**What is needed:** Please transcribe the data that follows, keeping every line exact.

**Supplied material:**
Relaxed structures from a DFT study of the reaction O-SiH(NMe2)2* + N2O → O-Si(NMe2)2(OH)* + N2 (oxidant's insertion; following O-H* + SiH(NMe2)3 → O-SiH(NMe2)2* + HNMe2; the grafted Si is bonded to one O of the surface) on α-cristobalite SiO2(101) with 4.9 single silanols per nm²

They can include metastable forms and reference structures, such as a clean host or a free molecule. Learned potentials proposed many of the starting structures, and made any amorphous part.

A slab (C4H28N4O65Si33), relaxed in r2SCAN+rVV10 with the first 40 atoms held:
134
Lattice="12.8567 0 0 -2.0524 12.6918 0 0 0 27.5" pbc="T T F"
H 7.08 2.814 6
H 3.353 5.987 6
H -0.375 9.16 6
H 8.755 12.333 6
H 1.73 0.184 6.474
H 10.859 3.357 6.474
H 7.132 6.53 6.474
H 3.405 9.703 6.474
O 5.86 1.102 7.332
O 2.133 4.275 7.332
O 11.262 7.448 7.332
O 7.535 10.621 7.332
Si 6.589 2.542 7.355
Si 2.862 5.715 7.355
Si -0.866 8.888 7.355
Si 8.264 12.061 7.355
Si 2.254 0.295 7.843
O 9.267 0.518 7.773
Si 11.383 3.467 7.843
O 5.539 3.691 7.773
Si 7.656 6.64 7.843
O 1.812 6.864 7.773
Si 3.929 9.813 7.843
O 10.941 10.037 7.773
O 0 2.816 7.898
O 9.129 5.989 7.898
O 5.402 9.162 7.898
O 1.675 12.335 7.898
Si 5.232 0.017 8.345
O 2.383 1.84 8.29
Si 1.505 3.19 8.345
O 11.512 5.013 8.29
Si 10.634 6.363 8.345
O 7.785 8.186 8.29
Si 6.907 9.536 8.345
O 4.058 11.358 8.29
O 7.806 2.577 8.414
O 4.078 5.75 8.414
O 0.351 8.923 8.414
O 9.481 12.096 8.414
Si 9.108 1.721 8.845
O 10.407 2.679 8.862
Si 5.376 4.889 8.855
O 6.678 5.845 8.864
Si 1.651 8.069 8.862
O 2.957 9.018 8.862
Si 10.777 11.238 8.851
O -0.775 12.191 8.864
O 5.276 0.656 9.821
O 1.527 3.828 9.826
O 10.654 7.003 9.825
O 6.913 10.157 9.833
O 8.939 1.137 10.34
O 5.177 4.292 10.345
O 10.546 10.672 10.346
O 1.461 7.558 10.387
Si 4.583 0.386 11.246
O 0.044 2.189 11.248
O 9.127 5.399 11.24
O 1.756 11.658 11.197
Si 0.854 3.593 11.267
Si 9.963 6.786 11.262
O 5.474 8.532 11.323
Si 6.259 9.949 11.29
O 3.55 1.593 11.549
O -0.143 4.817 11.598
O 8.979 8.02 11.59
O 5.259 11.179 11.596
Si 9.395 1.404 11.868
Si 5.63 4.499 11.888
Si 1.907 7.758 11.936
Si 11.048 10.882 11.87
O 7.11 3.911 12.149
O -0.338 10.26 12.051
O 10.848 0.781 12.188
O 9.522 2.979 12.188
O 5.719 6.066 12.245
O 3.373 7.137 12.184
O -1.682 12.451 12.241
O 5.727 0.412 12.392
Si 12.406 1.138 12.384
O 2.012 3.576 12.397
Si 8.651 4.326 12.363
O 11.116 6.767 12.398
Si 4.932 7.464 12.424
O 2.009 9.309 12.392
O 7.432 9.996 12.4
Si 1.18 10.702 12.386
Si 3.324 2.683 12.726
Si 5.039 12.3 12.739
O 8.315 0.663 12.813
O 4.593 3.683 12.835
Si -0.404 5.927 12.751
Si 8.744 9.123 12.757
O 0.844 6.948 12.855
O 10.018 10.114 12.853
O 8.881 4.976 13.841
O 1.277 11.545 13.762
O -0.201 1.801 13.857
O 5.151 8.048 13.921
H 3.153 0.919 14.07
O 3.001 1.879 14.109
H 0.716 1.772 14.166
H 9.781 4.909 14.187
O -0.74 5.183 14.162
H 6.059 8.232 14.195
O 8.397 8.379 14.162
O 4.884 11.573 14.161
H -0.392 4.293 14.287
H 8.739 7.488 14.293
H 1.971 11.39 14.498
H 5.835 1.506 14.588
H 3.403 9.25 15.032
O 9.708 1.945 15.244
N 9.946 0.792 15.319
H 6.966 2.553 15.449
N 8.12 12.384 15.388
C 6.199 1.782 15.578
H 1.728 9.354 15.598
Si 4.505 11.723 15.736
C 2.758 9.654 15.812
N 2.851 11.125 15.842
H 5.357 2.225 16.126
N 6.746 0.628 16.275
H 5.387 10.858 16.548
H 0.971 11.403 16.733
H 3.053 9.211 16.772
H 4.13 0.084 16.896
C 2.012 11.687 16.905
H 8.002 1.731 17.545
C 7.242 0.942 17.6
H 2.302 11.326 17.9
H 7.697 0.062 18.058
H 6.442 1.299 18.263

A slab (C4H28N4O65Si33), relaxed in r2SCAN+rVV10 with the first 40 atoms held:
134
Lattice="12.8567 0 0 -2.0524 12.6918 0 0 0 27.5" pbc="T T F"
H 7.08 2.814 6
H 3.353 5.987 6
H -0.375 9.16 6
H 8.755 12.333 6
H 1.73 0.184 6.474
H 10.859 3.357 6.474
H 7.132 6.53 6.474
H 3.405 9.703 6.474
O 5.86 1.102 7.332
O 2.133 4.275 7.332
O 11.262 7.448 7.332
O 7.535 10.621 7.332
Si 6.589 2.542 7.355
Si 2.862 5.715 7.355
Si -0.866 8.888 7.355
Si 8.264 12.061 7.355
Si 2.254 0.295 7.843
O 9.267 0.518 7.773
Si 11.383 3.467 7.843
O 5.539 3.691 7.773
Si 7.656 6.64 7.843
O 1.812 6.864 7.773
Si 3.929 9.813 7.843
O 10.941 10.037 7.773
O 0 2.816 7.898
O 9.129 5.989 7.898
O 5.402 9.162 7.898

**Written answer:**
Relaxed structures from a DFT study of the reaction O-SiH(NMe2)2* + N2O → O-Si(NMe2)2(OH)* + N2 (oxidant's insertion; following O-H* + SiH(NMe2)3 → O-SiH(NMe2)2* + HNMe2; the grafted Si is bonded to one O of the surface) on α-cristobalite SiO2(101) with 4.9 single silanols per nm²

They can include metastable forms and reference structures, such as a clean host or a free molecule. Learned potentials proposed many of the starting structures, and made any amorphous part.

A slab (C4H28N4O65Si33), relaxed in r2SCAN+rVV10 with the first 40 atoms held:
134
Lattice="12.8567 0 0 -2.0524 12.6918 0 0 0 27.5" pbc="T T F"
H 7.08 2.814 6
H 3.353 5.987 6
H -0.375 9.16 6
H 8.755 12.333 6
H 1.73 0.184 6.474
H 10.859 3.357 6.474
H 7.132 6.53 6.474
H 3.405 9.703 6.474
O 5.86 1.102 7.332
O 2.133 4.275 7.332
O 11.262 7.448 7.332
O 7.535 10.621 7.332
Si 6.589 2.542 7.355
Si 2.862 5.715 7.355
Si -0.866 8.888 7.355
Si 8.264 12.061 7.355
Si 2.254 0.295 7.843
O 9.267 0.518 7.773
Si 11.383 3.467 7.843
O 5.539 3.691 7.773
Si 7.656 6.64 7.843
O 1.812 6.864 7.773
Si 3.929 9.813 7.843
O 10.941 10.037 7.773
O 0 2.816 7.898
O 9.129 5.989 7.898
O 5.402 9.162 7.898
O 1.675 12.335 7.898
Si 5.232 0.017 8.345
O 2.383 1.84 8.29
Si 1.505 3.19 8.345
O 11.512 5.013 8.29
Si 10.634 6.363 8.345
O 7.785 8.186 8.29
Si 6.907 9.536 8.345
O 4.058 11.358 8.29
O 7.806 2.577 8.414
O 4.078 5.75 8.414
O 0.351 8.923 8.414
O 9.481 12.096 8.414
Si 9.108 1.721 8.845
O 10.407 2.679 8.862
Si 5.376 4.889 8.855
O 6.678 5.845 8.864
Si 1.651 8.069 8.862
O 2.957 9.018 8.862
Si 10.777 11.238 8.851
O -0.775 12.191 8.864
O 5.276 0.656 9.821
O 1.527 3.828 9.826
O 10.654 7.003 9.825
O 6.913 10.157 9.833
O 8.939 1.137 10.34
O 5.177 4.292 10.345
O 10.546 10.672 10.346
O 1.461 7.558 10.387
Si 4.583 0.386 11.246
O 0.044 2.189 11.248
O 9.127 5.399 11.24
O 1.756 11.658 11.197
Si 0.854 3.593 11.267
Si 9.963 6.786 11.262
O 5.474 8.532 11.323
Si 6.259 9.949 11.29
O 3.55 1.593 11.549
O -0.143 4.817 11.598
O 8.979 8.02 11.59
O 5.259 11.179 11.596
Si 9.395 1.404 11.868
Si 5.63 4.499 11.888
Si 1.907 7.758 11.936
Si 11.048 10.882 11.87
O 7.11 3.911 12.149
O -0.338 10.26 12.051
O 10.848 0.781 12.188
O 9.522 2.979 12.188
O 5.719 6.066 12.245
O 3.373 7.137 12.184
O -1.682 12.451 12.241
O 5.727 0.412 12.392
Si 12.406 1.138 12.384
O 2.012 3.576 12.397
Si 8.651 4.326 12.363
O 11.116 6.767 12.398
Si 4.932 7.464 12.424
O 2.009 9.309 12.392
O 7.432 9.996 12.4
Si 1.18 10.702 12.386
Si 3.324 2.683 12.726
Si 5.039 12.3 12.739
O 8.315 0.663 12.813
O 4.593 3.683 12.835
Si -0.404 5.927 12.751
Si 8.744 9.123 12.757
O 0.844 6.948 12.855
O 10.018 10.114 12.853
O 8.881 4.976 13.841
O 1.277 11.545 13.762
O -0.201 1.801 13.857
O 5.151 8.048 13.921
H 3.153 0.919 14.07
O 3.001 1.879 14.109
H 0.716 1.772 14.166
H 9.781 4.909 14.187
O -0.74 5.183 14.162
H 6.059 8.232 14.195
O 8.397 8.379 14.162
O 4.884 11.573 14.161
H -0.392 4.293 14.287
H 8.739 7.488 14.293
H 1.971 11.39 14.498
H 5.835 1.506 14.588
H 3.403 9.25 15.032
O 9.708 1.945 15.244
N 9.946 0.792 15.319
H 6.966 2.553 15.449
N 8.12 12.384 15.388
C 6.199 1.782 15.578
H 1.728 9.354 15.598
Si 4.505 11.723 15.736
C 2.758 9.654 15.812
N 2.851 11.125 15.842
H 5.357 2.225 16.126
N 6.746 0.628 16.275
H 5.387 10.858 16.548
H 0.971 11.403 16.733
H 3.053 9.211 16.772
H 4.13 0.084 16.896
C 2.012 11.687 16.905
H 8.002 1.731 17.545
C 7.242 0.942 17.6
H 2.302 11.326 17.9
H 7.697 0.062 18.058
H 6.442 1.299 18.263

A slab (C4H28N4O65Si33), relaxed in r2SCAN+rVV10 with the first 40 atoms held:
134
Lattice="12.8567 0 0 -2.0524 12.6918 0 0 0 27.5" pbc="T T F"
H 7.08 2.814 6
H 3.353 5.987 6
H -0.375 9.16 6
H 8.755 12.333 6
H 1.73 0.184 6.474
H 10.859 3.357 6.474
H 7.132 6.53 6.474
H 3.405 9.703 6.474
O 5.86 1.102 7.332
O 2.133 4.275 7.332
O 11.262 7.448 7.332
O 7.535 10.621 7.332
Si 6.589 2.542 7.355
Si 2.862 5.715 7.355
Si -0.866 8.888 7.355
Si 8.264 12.061 7.355
Si 2.254 0.295 7.843
O 9.267 0.518 7.773
Si 11.383 3.467 7.843
O 5.539 3.691 7.773
Si 7.656 6.64 7.843
O 1.812 6.864 7.773
Si 3.929 9.813 7.843
O 10.941 10.037 7.773
O 0 2.816 7.898
O 9.129 5.989 7.898
O 5.402 9.162 7.898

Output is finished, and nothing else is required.